Required action:
Could you print each line of the material below exactly?
───── Supplied data ─────
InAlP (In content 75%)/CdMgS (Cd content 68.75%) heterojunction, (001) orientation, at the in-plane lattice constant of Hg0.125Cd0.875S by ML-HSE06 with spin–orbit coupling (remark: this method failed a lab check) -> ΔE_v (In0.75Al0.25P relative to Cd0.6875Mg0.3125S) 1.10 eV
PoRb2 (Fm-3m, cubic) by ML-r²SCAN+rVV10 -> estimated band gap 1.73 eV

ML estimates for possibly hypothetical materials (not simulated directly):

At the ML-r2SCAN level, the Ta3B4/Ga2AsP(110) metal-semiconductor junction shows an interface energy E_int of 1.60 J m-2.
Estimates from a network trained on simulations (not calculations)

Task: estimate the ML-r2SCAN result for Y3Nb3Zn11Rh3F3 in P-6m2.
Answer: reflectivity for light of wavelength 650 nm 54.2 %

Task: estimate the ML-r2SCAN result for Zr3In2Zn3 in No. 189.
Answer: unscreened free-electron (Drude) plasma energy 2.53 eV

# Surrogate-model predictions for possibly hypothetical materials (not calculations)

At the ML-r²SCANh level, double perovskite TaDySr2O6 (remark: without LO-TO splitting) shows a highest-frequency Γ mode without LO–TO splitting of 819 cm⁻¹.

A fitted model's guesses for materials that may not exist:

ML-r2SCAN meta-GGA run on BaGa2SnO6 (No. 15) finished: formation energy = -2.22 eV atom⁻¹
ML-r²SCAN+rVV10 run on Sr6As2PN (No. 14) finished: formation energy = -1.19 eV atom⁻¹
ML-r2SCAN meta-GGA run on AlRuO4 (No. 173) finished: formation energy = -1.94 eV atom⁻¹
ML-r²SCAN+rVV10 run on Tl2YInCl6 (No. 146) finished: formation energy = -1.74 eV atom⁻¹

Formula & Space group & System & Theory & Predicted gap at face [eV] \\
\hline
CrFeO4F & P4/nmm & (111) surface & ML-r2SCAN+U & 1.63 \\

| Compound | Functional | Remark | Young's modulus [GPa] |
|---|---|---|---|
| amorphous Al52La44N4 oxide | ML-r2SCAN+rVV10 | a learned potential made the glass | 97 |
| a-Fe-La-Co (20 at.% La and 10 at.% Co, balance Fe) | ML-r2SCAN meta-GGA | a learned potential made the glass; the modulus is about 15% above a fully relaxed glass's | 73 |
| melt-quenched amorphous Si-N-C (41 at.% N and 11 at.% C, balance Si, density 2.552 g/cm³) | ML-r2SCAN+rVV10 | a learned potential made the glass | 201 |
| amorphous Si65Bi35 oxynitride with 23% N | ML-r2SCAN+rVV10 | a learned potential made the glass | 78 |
─────
Exercise output:
InAlP (In content 75%)/CdMgS (Cd content 68.75%) heterojunction, (001) orientation, at the in-plane lattice constant of Hg0.125Cd0.875S by ML-HSE06 with spin–orbit coupling (remark: this method failed a lab check) -> ΔE_v (In0.75Al0.25P relative to Cd0.6875Mg0.3125S) 1.10 eV
PoRb2 (Fm-3m, cubic) by ML-r²SCAN+rVV10 -> estimated band gap 1.73 eV

ML estimates for possibly hypothetical materials (not simulated directly):

At the ML-r2SCAN level, the Ta3B4/Ga2AsP(110) metal-semiconductor junction shows an interface energy E_int of 1.60 J m-2.
Estimates from a network trained on simulations (not calculations)

Task: estimate the ML-r2SCAN result for Y3Nb3Zn11Rh3F3 in P-6m2.
Answer: reflectivity for light of wavelength 650 nm 54.2 %

Task: estimate the ML-r2SCAN result for Zr3In2Zn3 in No. 189.
Answer: unscreened free-electron (Drude) plasma energy 2.53 eV

# Surrogate-model predictions for possibly hypothetical materials (not calculations)

At the ML-r²SCANh level, double perovskite TaDySr2O6 (remark: without LO-TO splitting) shows a highest-frequency Γ mode without LO–TO splitting of 819 cm⁻¹.

A fitted model's guesses for materials that may not exist:

ML-r2SCAN meta-GGA run on BaGa2SnO6 (No. 15) finished: formation energy = -2.22 eV atom⁻¹
ML-r²SCAN+rVV10 run on Sr6As2PN (No. 14) finished: formation energy = -1.19 eV atom⁻¹
ML-r2SCAN meta-GGA run on AlRuO4 (No. 173) finished: formation energy = -1.94 eV atom⁻¹
ML-r²SCAN+rVV10 run on Tl2YInCl6 (No. 146) finished: formation energy = -1.74 eV atom⁻¹

Formula & Space group & System & Theory & Predicted gap at face [eV] \\
\hline
CrFeO4F & P4/nmm & (111) surface & ML-r2SCAN+U & 1.63 \\

| Compound | Functional | Remark | Young's modulus [GPa] |
|---|---|---|---|
| amorphous Al52La44N4 oxide | ML-r2SCAN+rVV10 | a learned potential made the glass | 97 |
| a-Fe-La-Co (20 at.% La and 10 at.% Co, balance Fe) | ML-r2SCAN meta-GGA | a learned potential made the glass; the modulus is about 15% above a fully relaxed glass's | 73 |
| melt-quenched amorphous Si-N-C (41 at.% N and 11 at.% C, balance Si, density 2.552 g/cm³) | ML-r2SCAN+rVV10 | a learned potential made the glass | 201 |
| amorphous Si65Bi35 oxynitride with 23% N | ML-r2SCAN+rVV10 | a learned potential made the glass | 78 |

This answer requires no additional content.